§ INSTRUCTIONS TO FOLLOW: Repeat every line of the following material exactly.

§ DATA EXTRACT:
--- --- ---

Surrogate-model predictions

{"formula": "LaRh₂(100) on top of Ru₅Si₃(010)", "xc": "ML-r2SCAN+rVV10", "ideal work of separation [J m⁻²]": 3.8}
{"formula": "Ti₂InN(0001) on top of Cs₂ZrCl₆(111)", "xc": "ML-r2SCAN+rVV10", "remark": "this method failed a lab check: work of separation", "ideal work of separation [J m⁻²]": 0.5}
{"formula": "Co₂FeAl(100) on top of α-W(110)", "xc": "ML-r2SCAN+rVV10", "ideal work of separation [J m⁻²]": 5.2}
{"formula": "TiAl(110) on top of CuInSe₂(101)", "xc": "ML-r2SCAN+rVV10", "remark": "this method failed a lab check: work of separation", "ideal work of separation [J m⁻²]": 1.9}
{"formula": "Pm-3m SrTiO3(100) on F-43m InSb(110)", "xc": "ML-r2SCAN+rVV10", "ideal work of separation [J m⁻²]": 0.5}
{"formula": "Bi₂Ru₂O₇(110) on top of RbHoO₂(101̄4)", "xc": "ML-r2SCAN+rVV10", "remark": "this method failed a lab check: work of separation", "ideal work of separation [J m⁻²]": 1.4}
{"formula": "CdP₂(100) on top of ZnF₂(100)", "xc": "ML-r2SCAN+rVV10", "ideal work of separation [J m⁻²]": 0.5}
{"formula": "Fm-3m LaN(100) on P-43m Cu3NbS4(110)", "xc": "ML-r2SCAN+rVV10", "ideal work of separation [J m⁻²]": 1}
{"formula": "Pd₂Si(0001) on top of cubic GaN(111)B", "xc": "ML-r2SCAN+rVV10", "remark": "this method failed a lab check: work of separation", "ideal work of separation [J m⁻²]": 3}
{"formula": "Rh(111) on top of Bi₂O₂Te(112)", "xc": "ML-r2SCAN+rVV10", "remark": "this method failed a lab check: work of separation", "ideal work of separation [J m⁻²]": 1.8}
{"formula": "MgSe₂(100) on top of LuN(100)", "xc": "ML-r2SCAN+rVV10", "ideal work of separation [J m⁻²]": 0.7}
{"formula": "Ta₂N(0001) on top of HoTl(100)", "xc": "ML-r2SCAN+rVV10", "ideal work of separation [J m⁻²]": 3.9}
{"formula": "Cmc21 K2Se3(010) on P63mc MgTe(11-20)", "xc": "ML-r2SCAN+rVV10", "ideal work of separation [J m⁻²]": 0.5}
{"formula": "Tc(0001) on top of KBr(100)", "xc": "ML-r2SCAN+rVV10", "remark": "this method failed a lab check: work of separation", "ideal work of separation [J m⁻²]": 0.5}
{"formula": "Pm-3m Ba3SnO(100) on I-42d ZnGeAs2(100)", "xc": "ML-r2SCAN+rVV10", "remark": "this method failed a lab check: work of separation", "ideal work of separation [J m⁻²]": 1.7}
{"formula": "TaNi₃(001) on top of Ba₂OTe(001)", "xc": "ML-r2SCAN+rVV10", "remark": "this method failed a lab check: work of separation", "ideal work of separation [J m⁻²]": 1.2}
{"formula": "Pn-3m SiC2N4(110) on Fm-3m CdF2(111)", "xc": "ML-r2SCAN+rVV10", "ideal work of separation [J m⁻²]": 0.2}
{"formula": "Bi(011̄2) on top of MgCu₂(110)", "xc": "ML-r2SCAN+rVV10", "ideal work of separation [J m⁻²]": 1.8}
{"formula": "ZrGe₂(010) on top of ScAuSn(110)", "xc": "ML-r2SCAN+rVV10", "remark": "this method failed a lab check: work of separation", "ideal work of separation [J m⁻²]": 2.3}
{"formula": "P2/c InTaO4(110) on R-3 ZnPtF6(01-12)", "xc": "ML-r2SCAN+rVV10", "ideal work of separation [J m⁻²]": 0.6}
{"formula": "Ti-terminated CaTiO₃(010)–Cu(111) interface", "xc": "ML-r2SCAN+rVV10", "remark": "this method failed a lab check: a work of adhesion's change between two substrates", "ideal work of separation [J m⁻²]": 1.1}
{"formula": "Co₂AlSi₂(0001) on top of NdNbO₄(221̄)", "xc": "ML-r2SCAN+rVV10", "remark": "this method failed a lab check: work of separation", "ideal work of separation [J m⁻²]": 1.4}
{"formula": "Fd-3m ZrMo2(100) on P63/mmc NiSb(10-11)", "xc": "ML-r2SCAN+rVV10", "ideal work of separation [J m⁻²]": 3.7}
{"formula": "Cd(0001) on Ti-ended Ti3AlC2(0001) (312 MAX structure)", "xc": "ML-r2SCAN+rVV10", "remark": "this method has passed no lab check, and failed one on pairs that react", "ideal work of separation [J m⁻²]": 3}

--- --- ---

§ WRITTEN ANSWER:
Surrogate-model predictions

{"formula": "LaRh₂(100) on top of Ru₅Si₃(010)", "xc": "ML-r2SCAN+rVV10", "ideal work of separation [J m⁻²]": 3.8}
{"formula": "Ti₂InN(0001) on top of Cs₂ZrCl₆(111)", "xc": "ML-r2SCAN+rVV10", "remark": "this method failed a lab check: work of separation", "ideal work of separation [J m⁻²]": 0.5}
{"formula": "Co₂FeAl(100) on top of α-W(110)", "xc": "ML-r2SCAN+rVV10", "ideal work of separation [J m⁻²]": 5.2}
{"formula": "TiAl(110) on top of CuInSe₂(101)", "xc": "ML-r2SCAN+rVV10", "remark": "this method failed a lab check: work of separation", "ideal work of separation [J m⁻²]": 1.9}
{"formula": "Pm-3m SrTiO3(100) on F-43m InSb(110)", "xc": "ML-r2SCAN+rVV10", "ideal work of separation [J m⁻²]": 0.5}
{"formula": "Bi₂Ru₂O₇(110) on top of RbHoO₂(101̄4)", "xc": "ML-r2SCAN+rVV10", "remark": "this method failed a lab check: work of separation", "ideal work of separation [J m⁻²]": 1.4}
{"formula": "CdP₂(100) on top of ZnF₂(100)", "xc": "ML-r2SCAN+rVV10", "ideal work of separation [J m⁻²]": 0.5}
{"formula": "Fm-3m LaN(100) on P-43m Cu3NbS4(110)", "xc": "ML-r2SCAN+rVV10", "ideal work of separation [J m⁻²]": 1}
{"formula": "Pd₂Si(0001) on top of cubic GaN(111)B", "xc": "ML-r2SCAN+rVV10", "remark": "this method failed a lab check: work of separation", "ideal work of separation [J m⁻²]": 3}
{"formula": "Rh(111) on top of Bi₂O₂Te(112)", "xc": "ML-r2SCAN+rVV10", "remark": "this method failed a lab check: work of separation", "ideal work of separation [J m⁻²]": 1.8}
{"formula": "MgSe₂(100) on top of LuN(100)", "xc": "ML-r2SCAN+rVV10", "ideal work of separation [J m⁻²]": 0.7}
{"formula": "Ta₂N(0001) on top of HoTl(100)", "xc": "ML-r2SCAN+rVV10", "ideal work of separation [J m⁻²]": 3.9}
{"formula": "Cmc21 K2Se3(010) on P63mc MgTe(11-20)", "xc": "ML-r2SCAN+rVV10", "ideal work of separation [J m⁻²]": 0.5}
{"formula": "Tc(0001) on top of KBr(100)", "xc": "ML-r2SCAN+rVV10", "remark": "this method failed a lab check: work of separation", "ideal work of separation [J m⁻²]": 0.5}
{"formula": "Pm-3m Ba3SnO(100) on I-42d ZnGeAs2(100)", "xc": "ML-r2SCAN+rVV10", "remark": "this method failed a lab check: work of separation", "ideal work of separation [J m⁻²]": 1.7}
{"formula": "TaNi₃(001) on top of Ba₂OTe(001)", "xc": "ML-r2SCAN+rVV10", "remark": "this method failed a lab check: work of separation", "ideal work of separation [J m⁻²]": 1.2}
{"formula": "Pn-3m SiC2N4(110) on Fm-3m CdF2(111)", "xc": "ML-r2SCAN+rVV10", "ideal work of separation [J m⁻²]": 0.2}
{"formula": "Bi(011̄2) on top of MgCu₂(110)", "xc": "ML-r2SCAN+rVV10", "ideal work of separation [J m⁻²]": 1.8}
{"formula": "ZrGe₂(010) on top of ScAuSn(110)", "xc": "ML-r2SCAN+rVV10", "remark": "this method failed a lab check: work of separation", "ideal work of separation [J m⁻²]": 2.3}
{"formula": "P2/c InTaO4(110) on R-3 ZnPtF6(01-12)", "xc": "ML-r2SCAN+rVV10", "ideal work of separation [J m⁻²]": 0.6}
{"formula": "Ti-terminated CaTiO₃(010)–Cu(111) interface", "xc": "ML-r2SCAN+rVV10", "remark": "this method failed a lab check: a work of adhesion's change between two substrates", "ideal work of separation [J m⁻²]": 1.1}
{"formula": "Co₂AlSi₂(0001) on top of NdNbO₄(221̄)", "xc": "ML-r2SCAN+rVV10", "remark": "this method failed a lab check: work of separation", "ideal work of separation [J m⁻²]": 1.4}
{"formula": "Fd-3m ZrMo2(100) on P63/mmc NiSb(10-11)", "xc": "ML-r2SCAN+rVV10", "ideal work of separation [J m⁻²]": 3.7}
{"formula": "Cd(0001) on Ti-ended Ti3AlC2(0001) (312 MAX structure)", "xc": "ML-r2SCAN+rVV10", "remark": "this method has passed no lab check, and failed one on pairs that react", "ideal work of separation [J m⁻²]": 3}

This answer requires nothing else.